◆ **Your task**
From the records below, set down exactly the lines starting with the line that contains "17. a-SiO2/a-HfO2 (oxide" and going on through the line that contains "18. a-SiO2/a-HfO2 (oxide". Nothing else is wanted.

◆ **Material to process**

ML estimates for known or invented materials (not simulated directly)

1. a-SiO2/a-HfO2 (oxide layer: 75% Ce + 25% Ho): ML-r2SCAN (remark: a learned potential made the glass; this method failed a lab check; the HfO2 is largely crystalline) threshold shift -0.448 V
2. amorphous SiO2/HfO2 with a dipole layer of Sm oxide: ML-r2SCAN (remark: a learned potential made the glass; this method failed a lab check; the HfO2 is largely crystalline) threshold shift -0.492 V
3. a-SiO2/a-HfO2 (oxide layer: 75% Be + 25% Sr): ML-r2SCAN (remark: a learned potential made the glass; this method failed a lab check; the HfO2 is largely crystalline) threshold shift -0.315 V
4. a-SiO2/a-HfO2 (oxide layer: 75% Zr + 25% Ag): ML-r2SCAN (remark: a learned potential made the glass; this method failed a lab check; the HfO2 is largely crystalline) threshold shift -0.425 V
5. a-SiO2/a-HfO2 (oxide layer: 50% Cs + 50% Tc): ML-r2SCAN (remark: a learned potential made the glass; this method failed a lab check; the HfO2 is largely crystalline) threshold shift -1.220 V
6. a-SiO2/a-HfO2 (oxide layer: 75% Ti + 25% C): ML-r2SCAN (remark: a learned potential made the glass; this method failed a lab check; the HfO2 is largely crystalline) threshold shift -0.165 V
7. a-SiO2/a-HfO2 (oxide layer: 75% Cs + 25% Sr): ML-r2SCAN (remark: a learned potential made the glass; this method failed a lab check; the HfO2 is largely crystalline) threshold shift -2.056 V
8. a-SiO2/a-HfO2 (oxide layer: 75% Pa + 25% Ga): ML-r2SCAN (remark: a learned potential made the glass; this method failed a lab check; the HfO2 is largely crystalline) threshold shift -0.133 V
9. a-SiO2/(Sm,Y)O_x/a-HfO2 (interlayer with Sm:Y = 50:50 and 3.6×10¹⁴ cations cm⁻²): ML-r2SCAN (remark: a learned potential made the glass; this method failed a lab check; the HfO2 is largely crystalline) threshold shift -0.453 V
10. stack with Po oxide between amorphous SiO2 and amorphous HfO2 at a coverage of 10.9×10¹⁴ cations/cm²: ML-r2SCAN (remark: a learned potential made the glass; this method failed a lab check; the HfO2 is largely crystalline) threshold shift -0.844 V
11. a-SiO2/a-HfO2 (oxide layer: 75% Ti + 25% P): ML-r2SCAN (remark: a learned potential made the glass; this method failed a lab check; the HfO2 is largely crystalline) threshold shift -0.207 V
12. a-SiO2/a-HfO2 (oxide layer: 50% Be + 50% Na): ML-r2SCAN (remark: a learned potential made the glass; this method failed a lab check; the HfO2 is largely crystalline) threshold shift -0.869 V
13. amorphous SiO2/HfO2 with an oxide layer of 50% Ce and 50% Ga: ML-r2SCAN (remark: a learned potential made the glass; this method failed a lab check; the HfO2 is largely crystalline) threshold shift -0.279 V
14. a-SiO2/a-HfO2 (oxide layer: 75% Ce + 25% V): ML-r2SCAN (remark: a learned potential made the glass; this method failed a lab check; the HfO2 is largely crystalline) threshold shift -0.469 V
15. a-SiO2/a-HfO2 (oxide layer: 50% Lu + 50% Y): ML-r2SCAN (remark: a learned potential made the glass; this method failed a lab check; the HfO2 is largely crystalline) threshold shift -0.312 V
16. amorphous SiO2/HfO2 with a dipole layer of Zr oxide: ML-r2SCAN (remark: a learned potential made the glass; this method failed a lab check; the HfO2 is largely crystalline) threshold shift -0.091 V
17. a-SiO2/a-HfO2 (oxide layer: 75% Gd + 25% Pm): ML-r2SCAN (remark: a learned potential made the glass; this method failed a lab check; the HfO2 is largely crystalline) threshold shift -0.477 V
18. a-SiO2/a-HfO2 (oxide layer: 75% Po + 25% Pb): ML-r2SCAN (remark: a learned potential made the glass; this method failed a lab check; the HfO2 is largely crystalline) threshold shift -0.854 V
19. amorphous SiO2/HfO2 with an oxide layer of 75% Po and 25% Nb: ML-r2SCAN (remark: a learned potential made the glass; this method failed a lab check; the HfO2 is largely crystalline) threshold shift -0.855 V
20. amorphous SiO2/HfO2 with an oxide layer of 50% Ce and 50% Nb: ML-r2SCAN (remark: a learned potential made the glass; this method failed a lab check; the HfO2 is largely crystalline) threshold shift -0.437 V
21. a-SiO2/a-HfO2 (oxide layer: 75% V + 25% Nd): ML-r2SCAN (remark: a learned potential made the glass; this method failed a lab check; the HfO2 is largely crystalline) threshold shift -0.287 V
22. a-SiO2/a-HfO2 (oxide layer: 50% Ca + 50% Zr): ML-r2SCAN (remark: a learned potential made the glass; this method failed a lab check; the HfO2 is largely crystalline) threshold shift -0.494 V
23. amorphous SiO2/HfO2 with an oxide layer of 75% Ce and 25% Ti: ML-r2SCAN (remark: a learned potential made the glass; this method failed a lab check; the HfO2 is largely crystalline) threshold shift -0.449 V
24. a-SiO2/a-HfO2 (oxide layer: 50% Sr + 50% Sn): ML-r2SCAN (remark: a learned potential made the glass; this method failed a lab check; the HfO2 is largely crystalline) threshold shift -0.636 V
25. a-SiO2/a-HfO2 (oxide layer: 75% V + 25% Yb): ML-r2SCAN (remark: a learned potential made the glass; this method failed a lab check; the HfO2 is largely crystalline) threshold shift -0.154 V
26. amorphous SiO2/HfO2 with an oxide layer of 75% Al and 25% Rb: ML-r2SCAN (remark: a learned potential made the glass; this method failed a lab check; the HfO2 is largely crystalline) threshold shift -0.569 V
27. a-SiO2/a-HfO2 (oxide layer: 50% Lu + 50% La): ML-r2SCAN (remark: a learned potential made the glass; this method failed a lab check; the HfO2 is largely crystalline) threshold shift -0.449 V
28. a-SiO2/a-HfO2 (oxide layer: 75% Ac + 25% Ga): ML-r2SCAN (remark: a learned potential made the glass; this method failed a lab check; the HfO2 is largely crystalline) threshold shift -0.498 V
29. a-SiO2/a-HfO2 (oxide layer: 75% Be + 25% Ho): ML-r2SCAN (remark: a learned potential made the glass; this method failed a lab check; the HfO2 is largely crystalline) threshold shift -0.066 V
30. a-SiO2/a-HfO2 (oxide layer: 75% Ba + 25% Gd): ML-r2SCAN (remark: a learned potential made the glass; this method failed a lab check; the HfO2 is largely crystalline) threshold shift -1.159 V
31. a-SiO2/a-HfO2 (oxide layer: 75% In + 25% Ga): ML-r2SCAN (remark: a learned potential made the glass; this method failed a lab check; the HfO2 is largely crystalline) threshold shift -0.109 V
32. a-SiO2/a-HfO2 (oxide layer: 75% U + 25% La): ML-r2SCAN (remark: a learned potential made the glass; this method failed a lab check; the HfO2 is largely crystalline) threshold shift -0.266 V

◆ **Final answer**
17. a-SiO2/a-HfO2 (oxide layer: 75% Gd + 25% Pm): ML-r2SCAN (remark: a learned potential made the glass; this method failed a lab check; the HfO2 is largely crystalline) threshold shift -0.477 V
18. a-SiO2/a-HfO2 (oxide layer: 75% Po + 25% Pb): ML-r2SCAN (remark: a learned potential made the glass; this method failed a lab check; the HfO2 is largely crystalline) threshold shift -0.854 V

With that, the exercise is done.